— Exercise instructions —
In the listing below, a line holding "According to r²SCAN+rVV10, C7H5BrN2" and a line holding "According to r2SCAN, BO4V" mark the range. Retype both exactly, with all lines between them.

(Data shown)

At the r²SCAN+rVV10 level, RbS2SeSiTl [No. 12] shows an electron effective mass of 1.10 m_0.
At the r²SCAN+rVV10 level, C2H4N4 [No. 9] shows an electron effective mass of 10.00 m_0.
According to r²SCAN+U, Cs4F10Ni3 [No. 64] has an electron effective mass of 24.00 m_0.
According to r²SCAN+rVV10, Sr2InSbS5 [Cmc21] has an electron effective mass of 0.50 m_0.
At the r²SCAN+rVV10 level, Rb2SeSnTe2 [No. 2] shows an electron effective mass of 1.50 m_0.
At the r2SCAN level, ordered Cs0.5K0.5C2N3 [No. 15] shows an electron effective mass of 0.71 m_0.
At the r²SCAN+rVV10 level, C17H14O2 [No. 9] shows an electron effective mass of 7.20 m_0.
At the r²SCAN+rVV10 level, C11H15N3O7 [No. 2] shows an electron effective mass of 10.00 m_0.
According to r2SCAN, Tl3ReClF6 [P4/mbm] has an electron effective mass of 0.59 m_0.
At the r2SCAN level, MgRh2Se4 [Fd-3m] shows an electron effective mass of 0.39 m_0.
At the r²SCAN+U+rVV10 level, TlCoSbCl6 [P312] shows an electron effective mass of 18.00 m_0.
According to r²SCAN+U, Fe2O7Rb8 [No. 14] has an electron effective mass of 0.51 m_0.
According to r2SCAN, CsK2O6 [No. 191] has an electron effective mass of 3.40 m_0.
At the r²SCAN+rVV10 level, C6H12N5NaO5 [No. 2] shows an electron effective mass of 9.90 m_0.
According to r²SCAN+rVV10, F3Sb [No. 44] has an electron effective mass of 1.70 m_0.
At the r2SCAN level, AsIrP [No. 4] shows an electron effective mass of 1.00 m_0.
At the r2SCAN level, Ag2F9Fr3 [No. 164] shows an electron effective mass of 4.50 m_0.
According to r2SCAN, AlO3Sc [No. 148] has an electron effective mass of 3.20 m_0.
At the r2SCAN level, F14H2MgSb2 [No. 62] shows an electron effective mass of 1.00 m_0.
In the lab, PbSe (Fm-3m) shows an electron mass of 0.3 m_e (average weighted mass). At the r²SCAN+rVV10 level, PbSe [No. 194] shows an electron effective mass of 0.27 m_0.
According to r2SCAN, BaGaO5Pa [No. 15] has an electron effective mass of 36.00 m_0.
At the r²SCAN+rVV10 level, K3PaS8 [No. 121] shows an electron effective mass of 13.00 m_0.
According to r²SCAN+rVV10, C7H5BrN2 [No. 14] has an electron effective mass of 4.20 m_0.
According to r2SCAN, Na2O6PuTl [No. 14] has an electron effective mass of 2.60 m_0.
At the r2SCAN level, HfO(SO4) [Pnma] shows an electron effective mass of 1.10 m_0.
According to r²SCAN+rVV10, C12H14O7 [P21] has an electron effective mass of 30.00 m_0.
According to r2SCAN, BaPaO3 [Pm-3m] has an electron effective mass of 0.61 m_0.
At the r²SCAN+rVV10 level, Cl8HgK2Re [No. 10] shows an electron effective mass of 2.80 m_0.
At the r2SCAN level, Ca4N2Te [No. 63] shows an electron effective mass of 0.65 m_0.
According to r2SCAN, Li4NdSe8Tm3 [No. 166] has an electron effective mass of 0.49 m_0.
According to r2SCAN, BO4V [No. 82] has an electron effective mass of 5.20 m_0.
According to r²SCAN+rVV10, Br2K4O [No. 139] has an electron effective mass of 0.43 m_0.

(End Data shown)

— Exercise output —
According to r²SCAN+rVV10, C7H5BrN2 [No. 14] has an electron effective mass of 4.20 m_0.
According to r2SCAN, Na2O6PuTl [No. 14] has an electron effective mass of 2.60 m_0.
At the r2SCAN level, HfO(SO4) [Pnma] shows an electron effective mass of 1.10 m_0.
According to r²SCAN+rVV10, C12H14O7 [P21] has an electron effective mass of 30.00 m_0.
According to r2SCAN, BaPaO3 [Pm-3m] has an electron effective mass of 0.61 m_0.
At the r²SCAN+rVV10 level, Cl8HgK2Re [No. 10] shows an electron effective mass of 2.80 m_0.
At the r2SCAN level, Ca4N2Te [No. 63] shows an electron effective mass of 0.65 m_0.
According to r2SCAN, Li4NdSe8Tm3 [No. 166] has an electron effective mass of 0.49 m_0.
According to r2SCAN, BO4V [No. 82] has an electron effective mass of 5.20 m_0.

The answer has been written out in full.